> [TASK GOAL] Below are entries. Copy exactly the lines running from the line that holds "33.2 ×10⁻¹⁶ Ω m²" to the line that holds "29.2 ×10⁻¹⁶ Ω m²", with both ends included.
______________________________
Crystal  Symmetry  Theory  Result
orthorhombic Sc₇Au₂Te₂  Imm2  DFT (r2SCAN)  resistivity–mean free path product along the worst axis 254 ×10⁻¹⁶ Ω m²
hexagonal Fe₃GaGe₂  P6/mmm  DFT (r2SCAN)  resistivity–mean free path product along the worst axis 31.8 ×10⁻¹⁶ Ω m²
monoclinic VCrP₄  Cm  DFT (r2SCAN)  resistivity–mean free path product along the worst axis 177 ×10⁻¹⁶ Ω m²
tetragonal ScPd₉Te₂  P4/mmm  DFT (r2SCAN)  resistivity–mean free path product along the worst axis 33.2 ×10⁻¹⁶ Ω m²
orthorhombic Y₂CuSi₃  Imm2  DFT (r2SCAN)  resistivity–mean free path product along the worst axis 29.4 ×10⁻¹⁶ Ω m²
orthorhombic Sc₂HfRh₃Si₃  Amm2  DFT (r2SCAN)  resistivity–mean free path product along the worst axis 52.7 ×10⁻¹⁶ Ω m²
orthorhombic YIrIn₄  Cmcm  DFT (r2SCAN)  resistivity–mean free path product along the worst axis 29.2 ×10⁻¹⁶ Ω m²
monoclinic ScTiNiSi₂  C2/m  DFT (r2SCAN)  resistivity–mean free path product along the worst axis 24.0 ×10⁻¹⁶ Ω m²
tetragonal WPt₂Cu  P4/mmm  DFT (r2SCAN)  resistivity–mean free path product along the worst axis 11.3 ×10⁻¹⁶ Ω m²
trigonal Ba₉Bi₃N₂  P3̄m1  r2SCAN+rVV10  resistivity–mean free path product along the worst axis 40.5 ×10⁻¹⁶ Ω m²; spin polarisation of the current -2 %
orthorhombic CaCu₃Zn₂  Cmcm  DFT (r2SCAN)  resistivity–mean free path product along the worst axis 22.5 ×10⁻¹⁶ Ω m²
orthorhombic LaRhGa₄  Cmcm  DFT (r2SCAN)  resistivity–mean free path product along the worst axis 36.3 ×10⁻¹⁶ Ω m²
______________________________
> [THE COMPLETED TASK]
tetragonal ScPd₉Te₂  P4/mmm  DFT (r2SCAN)  resistivity–mean free path product along the worst axis 33.2 ×10⁻¹⁶ Ω m²
orthorhombic Y₂CuSi₃  Imm2  DFT (r2SCAN)  resistivity–mean free path product along the worst axis 29.4 ×10⁻¹⁶ Ω m²
orthorhombic Sc₂HfRh₃Si₃  Amm2  DFT (r2SCAN)  resistivity–mean free path product along the worst axis 52.7 ×10⁻¹⁶ Ω m²
orthorhombic YIrIn₄  Cmcm  DFT (r2SCAN)  resistivity–mean free path product along the worst axis 29.2 ×10⁻¹⁶ Ω m²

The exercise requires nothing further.